• Exercise: Write out the entries below exactly. End with the line that contains "measurements | 11.14 |".

Collected data entries
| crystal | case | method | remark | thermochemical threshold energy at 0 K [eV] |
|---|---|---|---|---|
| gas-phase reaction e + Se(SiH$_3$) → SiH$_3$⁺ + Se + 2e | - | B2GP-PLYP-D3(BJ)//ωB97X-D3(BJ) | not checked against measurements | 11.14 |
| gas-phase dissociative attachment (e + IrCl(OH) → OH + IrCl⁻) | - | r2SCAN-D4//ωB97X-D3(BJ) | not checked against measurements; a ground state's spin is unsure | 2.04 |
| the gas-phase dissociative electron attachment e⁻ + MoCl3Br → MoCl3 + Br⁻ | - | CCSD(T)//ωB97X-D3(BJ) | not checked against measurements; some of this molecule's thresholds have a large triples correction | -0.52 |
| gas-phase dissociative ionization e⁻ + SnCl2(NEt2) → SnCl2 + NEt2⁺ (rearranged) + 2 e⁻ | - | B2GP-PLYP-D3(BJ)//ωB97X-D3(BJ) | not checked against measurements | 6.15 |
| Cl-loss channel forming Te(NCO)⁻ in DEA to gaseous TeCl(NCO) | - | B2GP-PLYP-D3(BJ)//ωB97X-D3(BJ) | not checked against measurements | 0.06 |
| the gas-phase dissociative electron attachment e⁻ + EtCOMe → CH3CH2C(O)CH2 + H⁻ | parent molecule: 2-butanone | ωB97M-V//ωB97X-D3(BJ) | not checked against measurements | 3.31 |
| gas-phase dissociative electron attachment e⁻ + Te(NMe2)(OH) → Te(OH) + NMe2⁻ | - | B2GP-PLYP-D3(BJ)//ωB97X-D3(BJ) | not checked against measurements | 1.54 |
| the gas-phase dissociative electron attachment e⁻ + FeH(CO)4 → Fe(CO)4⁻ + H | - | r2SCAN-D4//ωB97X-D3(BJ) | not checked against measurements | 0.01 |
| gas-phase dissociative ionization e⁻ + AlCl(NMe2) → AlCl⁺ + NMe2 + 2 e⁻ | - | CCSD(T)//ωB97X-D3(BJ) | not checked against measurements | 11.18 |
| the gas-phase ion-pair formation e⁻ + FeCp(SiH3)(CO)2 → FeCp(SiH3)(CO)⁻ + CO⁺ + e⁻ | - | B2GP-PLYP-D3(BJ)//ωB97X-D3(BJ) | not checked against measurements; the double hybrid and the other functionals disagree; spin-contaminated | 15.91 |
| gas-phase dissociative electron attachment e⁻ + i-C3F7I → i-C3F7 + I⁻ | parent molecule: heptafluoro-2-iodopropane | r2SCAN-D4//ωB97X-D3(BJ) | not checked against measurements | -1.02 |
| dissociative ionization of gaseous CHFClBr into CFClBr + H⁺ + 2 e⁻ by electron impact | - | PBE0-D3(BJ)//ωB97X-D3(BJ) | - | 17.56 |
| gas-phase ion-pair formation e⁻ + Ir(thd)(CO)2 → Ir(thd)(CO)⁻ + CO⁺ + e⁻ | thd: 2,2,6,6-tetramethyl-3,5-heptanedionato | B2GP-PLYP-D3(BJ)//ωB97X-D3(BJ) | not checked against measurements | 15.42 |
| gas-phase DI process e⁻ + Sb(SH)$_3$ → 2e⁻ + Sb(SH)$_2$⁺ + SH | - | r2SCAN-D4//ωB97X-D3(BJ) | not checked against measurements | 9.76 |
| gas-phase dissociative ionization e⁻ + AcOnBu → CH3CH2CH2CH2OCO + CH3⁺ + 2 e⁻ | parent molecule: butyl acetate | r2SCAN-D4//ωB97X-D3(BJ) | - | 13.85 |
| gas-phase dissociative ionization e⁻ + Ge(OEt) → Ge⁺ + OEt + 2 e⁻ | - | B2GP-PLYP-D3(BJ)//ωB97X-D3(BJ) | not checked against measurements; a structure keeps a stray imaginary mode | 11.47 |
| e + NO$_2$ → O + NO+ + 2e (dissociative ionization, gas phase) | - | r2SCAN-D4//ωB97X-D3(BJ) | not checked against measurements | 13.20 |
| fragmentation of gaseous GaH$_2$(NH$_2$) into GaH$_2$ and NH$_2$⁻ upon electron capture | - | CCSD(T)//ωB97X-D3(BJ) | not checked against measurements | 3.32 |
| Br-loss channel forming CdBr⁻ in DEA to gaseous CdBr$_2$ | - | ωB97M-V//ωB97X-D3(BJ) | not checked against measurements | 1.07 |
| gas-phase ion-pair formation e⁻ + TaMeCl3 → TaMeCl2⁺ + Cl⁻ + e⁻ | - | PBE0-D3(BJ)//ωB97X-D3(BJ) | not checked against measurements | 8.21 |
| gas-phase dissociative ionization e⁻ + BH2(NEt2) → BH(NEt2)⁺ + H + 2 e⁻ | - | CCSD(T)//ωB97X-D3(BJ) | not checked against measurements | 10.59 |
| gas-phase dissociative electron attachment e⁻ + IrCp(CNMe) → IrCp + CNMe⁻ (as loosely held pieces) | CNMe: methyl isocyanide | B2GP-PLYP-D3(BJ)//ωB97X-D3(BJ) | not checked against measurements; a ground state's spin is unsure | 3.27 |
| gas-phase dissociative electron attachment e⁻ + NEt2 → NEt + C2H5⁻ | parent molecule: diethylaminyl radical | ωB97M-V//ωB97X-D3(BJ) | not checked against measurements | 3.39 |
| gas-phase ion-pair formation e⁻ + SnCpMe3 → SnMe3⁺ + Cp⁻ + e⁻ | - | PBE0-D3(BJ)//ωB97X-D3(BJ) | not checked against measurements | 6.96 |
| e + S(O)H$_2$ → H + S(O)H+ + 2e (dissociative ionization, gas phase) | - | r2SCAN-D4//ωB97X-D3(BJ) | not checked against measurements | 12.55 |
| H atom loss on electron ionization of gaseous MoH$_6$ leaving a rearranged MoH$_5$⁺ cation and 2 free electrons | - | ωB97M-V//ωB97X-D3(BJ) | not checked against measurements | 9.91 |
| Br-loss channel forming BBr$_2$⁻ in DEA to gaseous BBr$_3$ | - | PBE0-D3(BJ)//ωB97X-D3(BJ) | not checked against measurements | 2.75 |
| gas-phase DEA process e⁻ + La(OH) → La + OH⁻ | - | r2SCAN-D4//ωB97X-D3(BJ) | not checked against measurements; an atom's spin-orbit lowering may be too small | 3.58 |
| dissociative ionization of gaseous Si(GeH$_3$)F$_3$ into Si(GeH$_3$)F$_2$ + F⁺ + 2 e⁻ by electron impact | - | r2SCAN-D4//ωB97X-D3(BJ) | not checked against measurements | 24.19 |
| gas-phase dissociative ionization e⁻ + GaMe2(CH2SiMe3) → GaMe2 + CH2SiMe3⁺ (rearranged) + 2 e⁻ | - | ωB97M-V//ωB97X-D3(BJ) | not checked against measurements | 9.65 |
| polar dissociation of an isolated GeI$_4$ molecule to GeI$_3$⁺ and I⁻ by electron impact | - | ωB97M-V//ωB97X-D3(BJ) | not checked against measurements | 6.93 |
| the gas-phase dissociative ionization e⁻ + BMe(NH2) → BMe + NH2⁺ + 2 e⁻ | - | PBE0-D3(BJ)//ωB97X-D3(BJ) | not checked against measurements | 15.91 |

• Solution to this problem:
| crystal | case | method | remark | thermochemical threshold energy at 0 K [eV] |
|---|---|---|---|---|
| gas-phase reaction e + Se(SiH$_3$) → SiH$_3$⁺ + Se + 2e | - | B2GP-PLYP-D3(BJ)//ωB97X-D3(BJ) | not checked against measurements | 11.14 |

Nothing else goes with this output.